**WORK TASK:** Report the count of lines in the records below that hold the word "moment", omitting everything but the number.

**RECORDS PROVIDED:**
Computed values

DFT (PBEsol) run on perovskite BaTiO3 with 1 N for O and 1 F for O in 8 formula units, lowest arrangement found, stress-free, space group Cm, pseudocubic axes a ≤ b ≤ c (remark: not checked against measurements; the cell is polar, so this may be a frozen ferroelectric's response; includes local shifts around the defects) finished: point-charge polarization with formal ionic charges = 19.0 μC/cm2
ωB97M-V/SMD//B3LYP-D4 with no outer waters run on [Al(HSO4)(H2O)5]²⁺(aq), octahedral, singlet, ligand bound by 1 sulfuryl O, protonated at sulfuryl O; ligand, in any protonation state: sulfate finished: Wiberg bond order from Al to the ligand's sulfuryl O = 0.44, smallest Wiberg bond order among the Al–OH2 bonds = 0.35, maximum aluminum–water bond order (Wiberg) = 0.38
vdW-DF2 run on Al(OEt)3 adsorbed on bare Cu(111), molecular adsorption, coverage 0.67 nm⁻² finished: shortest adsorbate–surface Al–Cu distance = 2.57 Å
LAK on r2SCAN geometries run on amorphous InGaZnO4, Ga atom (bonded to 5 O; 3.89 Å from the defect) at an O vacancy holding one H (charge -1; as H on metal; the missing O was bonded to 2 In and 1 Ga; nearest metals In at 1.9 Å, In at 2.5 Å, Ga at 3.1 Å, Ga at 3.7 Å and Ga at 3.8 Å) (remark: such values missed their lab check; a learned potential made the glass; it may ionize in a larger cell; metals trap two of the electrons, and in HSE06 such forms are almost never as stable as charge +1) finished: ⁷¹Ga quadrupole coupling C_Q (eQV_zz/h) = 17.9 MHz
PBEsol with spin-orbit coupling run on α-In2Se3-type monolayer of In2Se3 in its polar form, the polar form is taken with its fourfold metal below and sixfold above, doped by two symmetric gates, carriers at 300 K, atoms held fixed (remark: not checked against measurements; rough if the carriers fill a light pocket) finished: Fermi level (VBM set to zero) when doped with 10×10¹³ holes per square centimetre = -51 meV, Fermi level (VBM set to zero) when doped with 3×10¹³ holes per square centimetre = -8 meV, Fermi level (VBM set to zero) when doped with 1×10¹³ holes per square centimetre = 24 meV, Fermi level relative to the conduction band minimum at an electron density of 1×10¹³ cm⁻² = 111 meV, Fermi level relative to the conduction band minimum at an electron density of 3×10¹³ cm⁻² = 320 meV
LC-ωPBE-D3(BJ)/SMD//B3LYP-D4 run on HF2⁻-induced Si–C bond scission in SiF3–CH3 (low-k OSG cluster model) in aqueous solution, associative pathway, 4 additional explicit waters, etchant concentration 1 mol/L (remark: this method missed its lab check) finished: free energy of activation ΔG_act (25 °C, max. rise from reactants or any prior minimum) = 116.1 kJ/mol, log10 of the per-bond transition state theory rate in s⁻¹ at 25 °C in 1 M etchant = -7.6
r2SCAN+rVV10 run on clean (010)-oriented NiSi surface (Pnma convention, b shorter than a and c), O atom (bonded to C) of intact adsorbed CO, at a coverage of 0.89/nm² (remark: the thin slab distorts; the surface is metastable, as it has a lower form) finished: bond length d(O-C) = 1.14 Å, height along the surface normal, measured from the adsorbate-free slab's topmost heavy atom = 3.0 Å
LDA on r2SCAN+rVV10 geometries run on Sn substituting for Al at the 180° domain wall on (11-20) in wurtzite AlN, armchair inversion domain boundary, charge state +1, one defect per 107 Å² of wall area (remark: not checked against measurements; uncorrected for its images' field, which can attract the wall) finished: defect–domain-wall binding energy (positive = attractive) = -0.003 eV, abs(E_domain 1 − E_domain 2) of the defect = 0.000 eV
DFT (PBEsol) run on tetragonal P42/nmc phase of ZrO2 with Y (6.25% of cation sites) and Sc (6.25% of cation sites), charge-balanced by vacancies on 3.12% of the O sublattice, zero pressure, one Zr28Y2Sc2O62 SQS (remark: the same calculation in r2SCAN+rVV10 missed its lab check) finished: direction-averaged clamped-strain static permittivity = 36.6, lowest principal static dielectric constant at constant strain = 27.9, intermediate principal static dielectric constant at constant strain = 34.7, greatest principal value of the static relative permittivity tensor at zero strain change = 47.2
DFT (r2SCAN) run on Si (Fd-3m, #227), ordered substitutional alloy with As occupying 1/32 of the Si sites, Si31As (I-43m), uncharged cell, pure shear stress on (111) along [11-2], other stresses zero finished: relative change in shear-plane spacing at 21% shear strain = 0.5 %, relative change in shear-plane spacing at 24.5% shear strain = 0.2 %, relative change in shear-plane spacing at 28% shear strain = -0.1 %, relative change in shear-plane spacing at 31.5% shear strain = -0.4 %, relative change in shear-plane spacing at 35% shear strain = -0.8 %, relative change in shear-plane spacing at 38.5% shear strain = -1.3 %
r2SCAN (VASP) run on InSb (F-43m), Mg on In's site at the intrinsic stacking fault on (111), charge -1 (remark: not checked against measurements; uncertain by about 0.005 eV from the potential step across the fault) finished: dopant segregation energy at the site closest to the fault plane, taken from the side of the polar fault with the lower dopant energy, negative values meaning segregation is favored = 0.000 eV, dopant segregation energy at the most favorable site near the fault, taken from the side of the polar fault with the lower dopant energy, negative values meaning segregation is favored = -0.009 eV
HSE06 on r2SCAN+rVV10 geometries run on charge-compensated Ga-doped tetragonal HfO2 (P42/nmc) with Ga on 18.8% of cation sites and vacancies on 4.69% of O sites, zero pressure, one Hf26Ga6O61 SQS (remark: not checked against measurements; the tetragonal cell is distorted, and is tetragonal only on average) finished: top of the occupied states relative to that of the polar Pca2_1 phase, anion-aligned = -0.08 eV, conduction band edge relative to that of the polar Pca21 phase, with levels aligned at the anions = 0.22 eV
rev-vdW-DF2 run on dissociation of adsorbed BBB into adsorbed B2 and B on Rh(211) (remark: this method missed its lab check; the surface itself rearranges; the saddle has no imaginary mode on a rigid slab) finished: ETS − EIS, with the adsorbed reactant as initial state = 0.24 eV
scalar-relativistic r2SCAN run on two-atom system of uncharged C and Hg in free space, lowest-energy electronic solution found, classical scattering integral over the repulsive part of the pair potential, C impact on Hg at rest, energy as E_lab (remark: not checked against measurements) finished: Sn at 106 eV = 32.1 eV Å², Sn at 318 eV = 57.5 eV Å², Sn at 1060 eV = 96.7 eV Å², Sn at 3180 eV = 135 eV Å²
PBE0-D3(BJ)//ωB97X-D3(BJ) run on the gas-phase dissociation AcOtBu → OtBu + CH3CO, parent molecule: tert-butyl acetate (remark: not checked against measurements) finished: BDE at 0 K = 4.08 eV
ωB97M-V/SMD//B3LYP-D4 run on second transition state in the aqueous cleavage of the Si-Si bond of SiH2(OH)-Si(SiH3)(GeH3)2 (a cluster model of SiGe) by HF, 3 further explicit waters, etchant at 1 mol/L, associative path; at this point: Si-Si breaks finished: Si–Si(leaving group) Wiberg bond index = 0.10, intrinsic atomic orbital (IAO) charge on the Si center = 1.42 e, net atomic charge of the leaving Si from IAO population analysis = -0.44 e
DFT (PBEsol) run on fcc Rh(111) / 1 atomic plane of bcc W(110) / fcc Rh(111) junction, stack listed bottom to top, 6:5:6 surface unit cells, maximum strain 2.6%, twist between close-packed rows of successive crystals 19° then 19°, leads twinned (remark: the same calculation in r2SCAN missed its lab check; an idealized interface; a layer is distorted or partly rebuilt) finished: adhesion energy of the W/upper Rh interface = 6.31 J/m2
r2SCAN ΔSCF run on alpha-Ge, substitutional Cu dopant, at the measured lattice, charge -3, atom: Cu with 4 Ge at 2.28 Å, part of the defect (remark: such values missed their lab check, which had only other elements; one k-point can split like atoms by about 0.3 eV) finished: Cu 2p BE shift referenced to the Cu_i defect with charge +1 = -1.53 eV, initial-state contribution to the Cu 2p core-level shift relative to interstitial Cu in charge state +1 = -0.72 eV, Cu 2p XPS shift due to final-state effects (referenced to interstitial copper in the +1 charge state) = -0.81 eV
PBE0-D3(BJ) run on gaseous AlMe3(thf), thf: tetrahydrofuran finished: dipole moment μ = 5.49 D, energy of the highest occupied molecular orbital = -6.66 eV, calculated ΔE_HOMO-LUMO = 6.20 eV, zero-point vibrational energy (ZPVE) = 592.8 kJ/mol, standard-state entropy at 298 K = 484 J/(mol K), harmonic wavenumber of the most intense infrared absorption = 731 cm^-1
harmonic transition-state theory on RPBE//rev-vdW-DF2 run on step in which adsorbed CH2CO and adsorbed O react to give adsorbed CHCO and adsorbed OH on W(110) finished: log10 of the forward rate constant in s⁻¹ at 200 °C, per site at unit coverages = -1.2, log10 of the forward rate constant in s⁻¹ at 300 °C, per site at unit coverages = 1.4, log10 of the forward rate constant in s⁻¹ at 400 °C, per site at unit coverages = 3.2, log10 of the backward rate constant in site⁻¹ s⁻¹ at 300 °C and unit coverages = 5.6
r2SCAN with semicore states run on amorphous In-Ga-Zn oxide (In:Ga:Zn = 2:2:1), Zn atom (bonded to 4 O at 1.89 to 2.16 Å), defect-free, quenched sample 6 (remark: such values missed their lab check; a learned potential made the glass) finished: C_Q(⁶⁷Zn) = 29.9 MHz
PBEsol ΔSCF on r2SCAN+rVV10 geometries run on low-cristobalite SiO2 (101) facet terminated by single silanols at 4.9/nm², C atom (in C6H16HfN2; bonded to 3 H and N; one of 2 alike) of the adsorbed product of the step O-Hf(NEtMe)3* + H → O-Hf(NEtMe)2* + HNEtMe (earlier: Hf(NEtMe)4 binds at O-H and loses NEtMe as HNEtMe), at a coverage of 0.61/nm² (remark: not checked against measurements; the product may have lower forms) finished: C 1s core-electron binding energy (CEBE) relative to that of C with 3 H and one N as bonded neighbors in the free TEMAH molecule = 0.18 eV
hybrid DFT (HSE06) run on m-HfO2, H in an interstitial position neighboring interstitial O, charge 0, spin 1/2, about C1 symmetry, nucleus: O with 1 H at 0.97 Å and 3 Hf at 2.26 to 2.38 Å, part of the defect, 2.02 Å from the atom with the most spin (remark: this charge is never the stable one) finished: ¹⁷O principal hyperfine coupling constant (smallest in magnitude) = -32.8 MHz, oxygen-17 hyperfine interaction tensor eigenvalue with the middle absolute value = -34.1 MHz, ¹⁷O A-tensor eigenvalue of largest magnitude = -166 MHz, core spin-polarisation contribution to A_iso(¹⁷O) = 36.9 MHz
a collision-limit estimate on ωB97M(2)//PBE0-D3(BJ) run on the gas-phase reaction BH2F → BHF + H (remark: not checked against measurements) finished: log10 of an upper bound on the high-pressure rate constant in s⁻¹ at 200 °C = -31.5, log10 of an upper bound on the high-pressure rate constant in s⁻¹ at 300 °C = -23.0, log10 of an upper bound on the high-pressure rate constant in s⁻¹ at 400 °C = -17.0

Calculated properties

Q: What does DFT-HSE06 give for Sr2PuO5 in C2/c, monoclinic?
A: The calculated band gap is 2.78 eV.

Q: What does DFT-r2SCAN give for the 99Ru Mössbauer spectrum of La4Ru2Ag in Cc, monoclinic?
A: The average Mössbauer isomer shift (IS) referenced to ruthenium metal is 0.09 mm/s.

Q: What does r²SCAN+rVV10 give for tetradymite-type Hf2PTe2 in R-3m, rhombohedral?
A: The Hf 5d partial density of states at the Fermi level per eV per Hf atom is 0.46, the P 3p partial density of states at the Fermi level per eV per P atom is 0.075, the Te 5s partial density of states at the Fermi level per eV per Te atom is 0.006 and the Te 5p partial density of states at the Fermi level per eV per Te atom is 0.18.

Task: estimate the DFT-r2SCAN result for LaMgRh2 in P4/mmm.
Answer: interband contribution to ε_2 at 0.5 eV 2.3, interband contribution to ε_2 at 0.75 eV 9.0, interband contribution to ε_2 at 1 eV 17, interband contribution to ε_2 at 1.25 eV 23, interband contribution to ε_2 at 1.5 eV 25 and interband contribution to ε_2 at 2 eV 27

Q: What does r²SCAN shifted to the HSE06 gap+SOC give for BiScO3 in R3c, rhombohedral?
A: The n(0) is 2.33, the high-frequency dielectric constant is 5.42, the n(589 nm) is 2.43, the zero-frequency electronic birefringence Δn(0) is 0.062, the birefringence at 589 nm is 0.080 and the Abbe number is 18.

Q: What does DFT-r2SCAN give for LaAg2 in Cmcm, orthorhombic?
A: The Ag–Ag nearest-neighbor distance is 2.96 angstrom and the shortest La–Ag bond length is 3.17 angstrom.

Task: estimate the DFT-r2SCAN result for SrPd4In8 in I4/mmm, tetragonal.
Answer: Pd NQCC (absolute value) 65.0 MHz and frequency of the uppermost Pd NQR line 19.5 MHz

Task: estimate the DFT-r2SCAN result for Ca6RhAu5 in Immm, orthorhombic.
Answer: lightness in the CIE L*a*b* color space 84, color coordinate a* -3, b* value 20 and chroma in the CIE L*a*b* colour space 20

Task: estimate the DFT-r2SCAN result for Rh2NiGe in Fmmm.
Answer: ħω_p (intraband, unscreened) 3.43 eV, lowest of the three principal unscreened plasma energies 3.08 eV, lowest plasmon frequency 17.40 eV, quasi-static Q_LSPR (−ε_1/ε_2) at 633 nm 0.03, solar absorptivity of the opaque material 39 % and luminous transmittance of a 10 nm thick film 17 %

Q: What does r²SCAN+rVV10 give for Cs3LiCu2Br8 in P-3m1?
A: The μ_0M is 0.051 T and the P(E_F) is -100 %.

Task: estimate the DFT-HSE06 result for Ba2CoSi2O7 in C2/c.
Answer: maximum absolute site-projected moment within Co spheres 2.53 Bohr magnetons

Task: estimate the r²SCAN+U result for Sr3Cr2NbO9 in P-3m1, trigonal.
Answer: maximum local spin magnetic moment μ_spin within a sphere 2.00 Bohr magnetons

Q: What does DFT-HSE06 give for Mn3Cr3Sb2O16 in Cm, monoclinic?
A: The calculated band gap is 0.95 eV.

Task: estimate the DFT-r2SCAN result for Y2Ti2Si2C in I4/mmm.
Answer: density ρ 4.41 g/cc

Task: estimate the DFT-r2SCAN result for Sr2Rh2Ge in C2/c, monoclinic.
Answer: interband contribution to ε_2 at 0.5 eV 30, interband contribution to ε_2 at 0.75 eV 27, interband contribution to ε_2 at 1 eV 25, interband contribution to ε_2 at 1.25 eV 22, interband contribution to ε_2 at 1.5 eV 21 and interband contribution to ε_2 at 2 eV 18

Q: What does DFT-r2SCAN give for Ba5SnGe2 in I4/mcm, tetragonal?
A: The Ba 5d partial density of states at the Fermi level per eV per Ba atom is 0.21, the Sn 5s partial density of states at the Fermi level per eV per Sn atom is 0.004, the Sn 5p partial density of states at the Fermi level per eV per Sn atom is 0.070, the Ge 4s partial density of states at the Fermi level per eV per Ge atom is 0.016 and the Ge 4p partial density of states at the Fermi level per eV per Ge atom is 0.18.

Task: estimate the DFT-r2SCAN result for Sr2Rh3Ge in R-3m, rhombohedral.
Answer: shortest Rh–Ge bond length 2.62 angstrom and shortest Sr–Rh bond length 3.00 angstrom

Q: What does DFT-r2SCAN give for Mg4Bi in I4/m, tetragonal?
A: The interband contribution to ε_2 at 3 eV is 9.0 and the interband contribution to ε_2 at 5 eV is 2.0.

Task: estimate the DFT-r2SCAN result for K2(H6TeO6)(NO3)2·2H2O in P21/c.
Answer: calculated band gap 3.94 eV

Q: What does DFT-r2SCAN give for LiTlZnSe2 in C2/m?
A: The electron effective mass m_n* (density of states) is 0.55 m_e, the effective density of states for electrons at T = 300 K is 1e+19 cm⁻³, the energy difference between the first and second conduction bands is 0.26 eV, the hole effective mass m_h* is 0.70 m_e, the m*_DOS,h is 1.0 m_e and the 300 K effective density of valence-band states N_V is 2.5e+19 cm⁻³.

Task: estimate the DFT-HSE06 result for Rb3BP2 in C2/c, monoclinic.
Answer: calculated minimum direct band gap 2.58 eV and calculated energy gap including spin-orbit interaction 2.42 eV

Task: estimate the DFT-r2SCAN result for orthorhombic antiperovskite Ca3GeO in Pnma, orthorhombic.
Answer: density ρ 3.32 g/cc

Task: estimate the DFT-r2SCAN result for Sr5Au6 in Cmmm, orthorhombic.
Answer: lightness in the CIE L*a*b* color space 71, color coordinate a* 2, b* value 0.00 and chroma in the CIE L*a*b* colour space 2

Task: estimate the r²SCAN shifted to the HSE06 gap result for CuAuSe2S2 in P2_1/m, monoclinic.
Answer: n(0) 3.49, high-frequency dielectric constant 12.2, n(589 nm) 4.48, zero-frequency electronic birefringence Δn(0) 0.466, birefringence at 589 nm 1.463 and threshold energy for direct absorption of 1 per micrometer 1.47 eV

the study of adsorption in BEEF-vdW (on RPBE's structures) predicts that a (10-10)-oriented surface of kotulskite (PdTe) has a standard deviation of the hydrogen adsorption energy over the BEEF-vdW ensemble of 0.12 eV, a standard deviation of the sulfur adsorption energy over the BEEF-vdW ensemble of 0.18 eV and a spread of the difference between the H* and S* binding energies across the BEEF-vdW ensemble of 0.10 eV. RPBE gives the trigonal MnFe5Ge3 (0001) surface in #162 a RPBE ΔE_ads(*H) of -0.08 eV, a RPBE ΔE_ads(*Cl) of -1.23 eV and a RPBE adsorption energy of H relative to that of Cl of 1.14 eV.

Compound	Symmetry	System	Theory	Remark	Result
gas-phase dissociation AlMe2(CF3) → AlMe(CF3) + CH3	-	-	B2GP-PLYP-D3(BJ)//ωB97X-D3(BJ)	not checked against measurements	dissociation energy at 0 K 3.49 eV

**REPLY:** 3